Exercise brief: Nothing should be dropped or changed: copy every line of the listing.

Provided data:
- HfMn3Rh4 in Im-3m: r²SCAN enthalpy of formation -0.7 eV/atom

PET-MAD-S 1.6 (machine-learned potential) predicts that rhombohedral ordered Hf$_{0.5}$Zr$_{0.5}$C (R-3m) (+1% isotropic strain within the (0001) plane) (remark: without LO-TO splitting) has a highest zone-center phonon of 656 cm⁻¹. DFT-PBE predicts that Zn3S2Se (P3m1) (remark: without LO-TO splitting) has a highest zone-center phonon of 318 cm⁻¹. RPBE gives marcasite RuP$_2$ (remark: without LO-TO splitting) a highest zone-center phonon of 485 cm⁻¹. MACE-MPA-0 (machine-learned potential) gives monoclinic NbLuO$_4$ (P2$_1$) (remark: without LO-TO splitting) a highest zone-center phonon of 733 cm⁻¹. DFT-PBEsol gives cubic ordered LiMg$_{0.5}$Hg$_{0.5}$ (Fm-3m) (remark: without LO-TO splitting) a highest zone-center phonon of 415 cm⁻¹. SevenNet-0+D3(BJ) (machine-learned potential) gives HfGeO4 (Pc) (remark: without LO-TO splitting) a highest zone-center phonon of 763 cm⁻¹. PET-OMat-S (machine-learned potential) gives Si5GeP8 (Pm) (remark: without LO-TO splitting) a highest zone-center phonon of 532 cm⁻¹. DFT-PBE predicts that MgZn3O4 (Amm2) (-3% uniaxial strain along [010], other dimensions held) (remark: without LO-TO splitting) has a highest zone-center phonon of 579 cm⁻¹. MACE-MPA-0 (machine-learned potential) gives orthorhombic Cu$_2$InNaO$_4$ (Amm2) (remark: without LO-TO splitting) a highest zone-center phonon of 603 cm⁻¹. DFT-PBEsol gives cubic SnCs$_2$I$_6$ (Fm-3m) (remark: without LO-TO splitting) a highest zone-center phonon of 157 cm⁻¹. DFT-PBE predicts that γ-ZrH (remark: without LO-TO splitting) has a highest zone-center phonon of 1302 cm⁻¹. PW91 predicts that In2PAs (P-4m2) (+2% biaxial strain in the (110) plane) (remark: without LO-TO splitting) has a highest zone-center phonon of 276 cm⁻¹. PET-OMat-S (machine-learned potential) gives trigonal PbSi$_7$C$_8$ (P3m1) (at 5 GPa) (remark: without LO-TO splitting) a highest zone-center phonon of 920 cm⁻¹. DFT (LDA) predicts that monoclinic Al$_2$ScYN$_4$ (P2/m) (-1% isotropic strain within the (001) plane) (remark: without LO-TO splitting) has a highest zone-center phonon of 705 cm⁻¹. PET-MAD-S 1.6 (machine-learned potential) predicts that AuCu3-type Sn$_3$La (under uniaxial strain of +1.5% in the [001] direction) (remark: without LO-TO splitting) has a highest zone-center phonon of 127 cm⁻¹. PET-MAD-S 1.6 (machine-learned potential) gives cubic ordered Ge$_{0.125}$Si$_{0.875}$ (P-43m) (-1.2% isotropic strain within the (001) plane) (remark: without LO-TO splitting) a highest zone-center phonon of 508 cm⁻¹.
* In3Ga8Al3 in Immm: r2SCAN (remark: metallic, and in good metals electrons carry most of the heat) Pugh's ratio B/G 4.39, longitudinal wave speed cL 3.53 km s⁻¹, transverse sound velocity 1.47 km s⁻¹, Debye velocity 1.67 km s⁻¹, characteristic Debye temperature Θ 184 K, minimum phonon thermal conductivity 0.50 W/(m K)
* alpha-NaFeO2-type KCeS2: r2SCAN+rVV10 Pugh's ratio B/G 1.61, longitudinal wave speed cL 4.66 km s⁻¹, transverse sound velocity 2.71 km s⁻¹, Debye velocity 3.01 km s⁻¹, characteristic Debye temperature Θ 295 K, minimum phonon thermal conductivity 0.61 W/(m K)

Answer:
- HfMn3Rh4 in Im-3m: r²SCAN enthalpy of formation -0.7 eV/atom

PET-MAD-S 1.6 (machine-learned potential) predicts that rhombohedral ordered Hf$_{0.5}$Zr$_{0.5}$C (R-3m) (+1% isotropic strain within the (0001) plane) (remark: without LO-TO splitting) has a highest zone-center phonon of 656 cm⁻¹. DFT-PBE predicts that Zn3S2Se (P3m1) (remark: without LO-TO splitting) has a highest zone-center phonon of 318 cm⁻¹. RPBE gives marcasite RuP$_2$ (remark: without LO-TO splitting) a highest zone-center phonon of 485 cm⁻¹. MACE-MPA-0 (machine-learned potential) gives monoclinic NbLuO$_4$ (P2$_1$) (remark: without LO-TO splitting) a highest zone-center phonon of 733 cm⁻¹. DFT-PBEsol gives cubic ordered LiMg$_{0.5}$Hg$_{0.5}$ (Fm-3m) (remark: without LO-TO splitting) a highest zone-center phonon of 415 cm⁻¹. SevenNet-0+D3(BJ) (machine-learned potential) gives HfGeO4 (Pc) (remark: without LO-TO splitting) a highest zone-center phonon of 763 cm⁻¹. PET-OMat-S (machine-learned potential) gives Si5GeP8 (Pm) (remark: without LO-TO splitting) a highest zone-center phonon of 532 cm⁻¹. DFT-PBE predicts that MgZn3O4 (Amm2) (-3% uniaxial strain along [010], other dimensions held) (remark: without LO-TO splitting) has a highest zone-center phonon of 579 cm⁻¹. MACE-MPA-0 (machine-learned potential) gives orthorhombic Cu$_2$InNaO$_4$ (Amm2) (remark: without LO-TO splitting) a highest zone-center phonon of 603 cm⁻¹. DFT-PBEsol gives cubic SnCs$_2$I$_6$ (Fm-3m) (remark: without LO-TO splitting) a highest zone-center phonon of 157 cm⁻¹. DFT-PBE predicts that γ-ZrH (remark: without LO-TO splitting) has a highest zone-center phonon of 1302 cm⁻¹. PW91 predicts that In2PAs (P-4m2) (+2% biaxial strain in the (110) plane) (remark: without LO-TO splitting) has a highest zone-center phonon of 276 cm⁻¹. PET-OMat-S (machine-learned potential) gives trigonal PbSi$_7$C$_8$ (P3m1) (at 5 GPa) (remark: without LO-TO splitting) a highest zone-center phonon of 920 cm⁻¹. DFT (LDA) predicts that monoclinic Al$_2$ScYN$_4$ (P2/m) (-1% isotropic strain within the (001) plane) (remark: without LO-TO splitting) has a highest zone-center phonon of 705 cm⁻¹. PET-MAD-S 1.6 (machine-learned potential) predicts that AuCu3-type Sn$_3$La (under uniaxial strain of +1.5% in the [001] direction) (remark: without LO-TO splitting) has a highest zone-center phonon of 127 cm⁻¹. PET-MAD-S 1.6 (machine-learned potential) gives cubic ordered Ge$_{0.125}$Si$_{0.875}$ (P-43m) (-1.2% isotropic strain within the (001) plane) (remark: without LO-TO splitting) a highest zone-center phonon of 508 cm⁻¹.
* In3Ga8Al3 in Immm: r2SCAN (remark: metallic, and in good metals electrons carry most of the heat) Pugh's ratio B/G 4.39, longitudinal wave speed cL 3.53 km s⁻¹, transverse sound velocity 1.47 km s⁻¹, Debye velocity 1.67 km s⁻¹, characteristic Debye temperature Θ 184 K, minimum phonon thermal conductivity 0.50 W/(m K)
* alpha-NaFeO2-type KCeS2: r2SCAN+rVV10 Pugh's ratio B/G 1.61, longitudinal wave speed cL 4.66 km s⁻¹, transverse sound velocity 2.71 km s⁻¹, Debye velocity 3.01 km s⁻¹, characteristic Debye temperature Θ 295 K, minimum phonon thermal conductivity 0.61 W/(m K)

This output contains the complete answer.